** EXERCISE DESCRIPTION **
Identify and pull out each line of the entries in which "high" occurs.
(DATA SECTION Opens)
{"formula": "the reaction H2* → 2 H* on Si-terminated tetragonal MoSi2(112) precovered with 9.7 H per nm²", "case": "1.24 nm² cell", "xc": "RPBE//rev-vdW-DF2", "remark": "the barrier may be too high, as the path starts above the reactants' lowest state; the surface itself rearranges; the layer rearranges into a higher form than its reference, and a lower one may exist; DFT didn't follow the whole path", "Ea from the adsorbed reactant [eV]": 1.56, "energy of the activated complex relative to the reactant in the gas phase [eV]": 1.59}
{"formula": "reaction Ti(N(CH3)2)* → Ti(CH3NCH2)* + H* on Si/Ti-terminated C54-TiSi2(131) (axes a < b < c)", "xc": "RPBE//rev-vdW-DF2", "remark": "the barrier may be too low, as DFT didn't follow the whole path", "Ea from the adsorbed reactant [eV]": 0.63}
{"formula": "loss of one F atom from adsorbed SiH3F to the Mo(321) surface, leaving SiH3* and F*", "xc": "RPBE//rev-vdW-DF2", "remark": "it probably has a faster way to split; only an estimate, as no saddle converged", "Ea from the adsorbed reactant [eV]": 0.81, "energy of the activated complex relative to the reactant in the gas phase [eV]": -0.93}
{"formula": "surface reaction Al(CH3)_ad → Al_ad + CH3_ad on Rh(211)", "xc": "RPBE//rev-vdW-DF2", "Ea from the adsorbed reactant [eV]": 0.55}
{"formula": "*TaI4 → *TaI3 + *I on Al3Ta(110) (Al-terminated)", "xc": "rev-vdW-DF2", "remark": "this method missed its lab check", "Ea from the adsorbed reactant [eV]": 0.15}
{"formula": "splitting of SiBrN(CH3)2* into N(CH3)2* and SiBr* on the TaSi2(10-12) surface with silicon as the outermost layer", "xc": "r2SCAN+rVV10//rev-vdW-DF2", "remark": "the same calculation in rev-vdW-DF2 missed its lab check", "Ea from the adsorbed reactant [eV]": 0.47}
{"formula": "reaction Ru(C2H5)Cp(CO)2* → Ru(C2H4)Cp(CO)2* + H* on Ru(0001) precovered with 3.1 C2H5 per nm²", "case": "1.59 nm² cell", "xc": "RPBE//rev-vdW-DF2", "remark": "the barrier may be too high, as the path starts above the reactants' lowest state; the reactant is unbound in this method, so this means little", "Ea from the adsorbed reactant [eV]": 1.40}
{"formula": "the reaction Pt(CH3)3* → Pt(CH3)2* + CH3* on Pt(111)", "xc": "optB88-vdW//rev-vdW-DF2", "remark": "the same calculation in rev-vdW-DF2 missed its lab check", "Ea from the adsorbed reactant [eV]": 0.71}
{"formula": "reaction SiH3F(a) → SiH3(a) + F(a) on IrSi(011), Si termination, b < a < c axis convention", "xc": "r2SCAN+rVV10//rev-vdW-DF2", "remark": "the same calculation in rev-vdW-DF2 missed its lab check; it probably has a faster way to split", "Ea from the adsorbed reactant [eV]": 0.36, "energy of the activated complex relative to the reactant in the gas phase [eV]": -0.01}
{"formula": "the reaction SiCl3I* → SiCl3* + I* on Si-terminated TiSi(210) (axes b < c < a)", "xc": "RPBE//rev-vdW-DF2", "Ea from the adsorbed reactant [eV]": 0.37, "energy of the activated complex relative to the reactant in the gas phase [eV]": 0.38}
{"formula": "reaction Hf(N(CH3)2)(NH2)* → Hf(HN(CH3)2)(NH)* on Hf/N-terminated HfN(100)", "xc": "RPBE//rev-vdW-DF2", "remark": "the program warned about an electronic state", "Ea from the adsorbed reactant [eV]": 1.55}
{"formula": "HCOOH* → HCO* + OH* on Ir(211)", "xc": "rev-vdW-DF2", "remark": "this method missed its lab check", "Ea from the adsorbed reactant [eV]": 0.48, "energy of the activated complex relative to the reactant in the gas phase [eV]": -0.63}
{"formula": "elementary step CH3NC* → CH2NC* + H* at the Al/Ir-terminated (110) surface of IrAl", "xc": "RPBE//rev-vdW-DF2", "Ea from the adsorbed reactant [eV]": 1.46}
{"formula": "SiOCH3(ads) → CH3O(ads) + Si(ads) on Si-terminated NbSi2(10-12)", "xc": "rev-vdW-DF2", "remark": "this method missed its lab check", "Ea from the adsorbed reactant [eV]": 0.88}
{"formula": "elementary step CH3CHCH2* → CH3CHCH* + H* at the Al/Sc-terminated (111) surface of Al3Sc", "xc": "rev-vdW-DF2", "remark": "this method missed its lab check", "Ea from the adsorbed reactant [eV]": 0.91, "energy of the activated complex relative to the reactant in the gas phase [eV]": 0.04}
{"formula": "cleavage of cyclo[C(CH2CH3)(SiCl)CHCHCHCH]* into (EtCp)* and SiCl* on the Ru/Si-terminated (110) facet of RuSi (structure type CsCl)", "xc": "rev-vdW-DF2", "remark": "this method missed its lab check", "Ea from the adsorbed reactant [eV]": 0.69}
{"formula": "cleavage of hydrogen from surface-bound AlHCl, with AlCl and H both staying adsorbed, on θ-CuAl2(001) terminated by aluminum", "xc": "rev-vdW-DF2", "remark": "this method missed its lab check", "Ea from the adsorbed reactant [eV]": 0.56}
{"formula": "splitting of CH2CHC* into CH2* + CHC* on the mixed cobalt/silicon-terminated CoSi(100) surface", "xc": "r2SCAN+rVV10//rev-vdW-DF2", "remark": "the same calculation in rev-vdW-DF2 missed its lab check; the slab's lower magnetic state isn't used", "Ea from the adsorbed reactant [eV]": 1.48}
{"formula": "reaction Al(N(CH3)2)(dmap)* → Al(dmap)* + N(CH3)2* on Al/Ni-terminated NiAl(110)", "case": "dmap: 1-dimethylamino-2-propoxide", "xc": "rev-vdW-DF2", "remark": "this method missed its lab check", "Ea from the adsorbed reactant [eV]": 1.05}
{"formula": "the reaction CHCHCHCHCH* → CHCHCHCHC* + H* on W(110)", "xc": "RPBE//rev-vdW-DF2", "Ea from the adsorbed reactant [eV]": 0.33}
{"formula": "the reaction Al(N(CH3)2)2* → Al(N(CH3)2)* + N(CH3)2* on Al-terminated Al3Ti(110)", "xc": "RPBE//rev-vdW-DF2", "Ea from the adsorbed reactant [eV]": 1.12}
{"formula": "COH* ⟶ CO* + H* at the Al-terminated (110) facet of γ-phase TiAl", "xc": "optB88-vdW//rev-vdW-DF2", "remark": "the same calculation in rev-vdW-DF2 missed its lab check", "Ea from the adsorbed reactant [eV]": 0.73}
{"formula": "the reaction MoO(NH)(OH)Cl* → MoO(NH)Cl* + OH* on Mo/N-terminated β-Mo2N(001)", "xc": "RPBE//rev-vdW-DF2", "Ea from the adsorbed reactant [eV]": 0.92}
{"formula": "the reaction cyclo[C(CH3)(SiCl2)CHCHCHCH]* → (MeCp)* + SiCl2* on Si-terminated ZrSi2(021) (axes c < a < b)", "xc": "rev-vdW-DF2", "remark": "this method missed its lab check", "Ea from the adsorbed reactant [eV]": 0.72}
(DATA SECTION Closes)
** WRITTEN REPLY **
{"formula": "the reaction H2* → 2 H* on Si-terminated tetragonal MoSi2(112) precovered with 9.7 H per nm²", "case": "1.24 nm² cell", "xc": "RPBE//rev-vdW-DF2", "remark": "the barrier may be too high, as the path starts above the reactants' lowest state; the surface itself rearranges; the layer rearranges into a higher form than its reference, and a lower one may exist; DFT didn't follow the whole path", "Ea from the adsorbed reactant [eV]": 1.56, "energy of the activated complex relative to the reactant in the gas phase [eV]": 1.59}
{"formula": "reaction Ru(C2H5)Cp(CO)2* → Ru(C2H4)Cp(CO)2* + H* on Ru(0001) precovered with 3.1 C2H5 per nm²", "case": "1.59 nm² cell", "xc": "RPBE//rev-vdW-DF2", "remark": "the barrier may be too high, as the path starts above the reactants' lowest state; the reactant is unbound in this method, so this means little", "Ea from the adsorbed reactant [eV]": 1.40}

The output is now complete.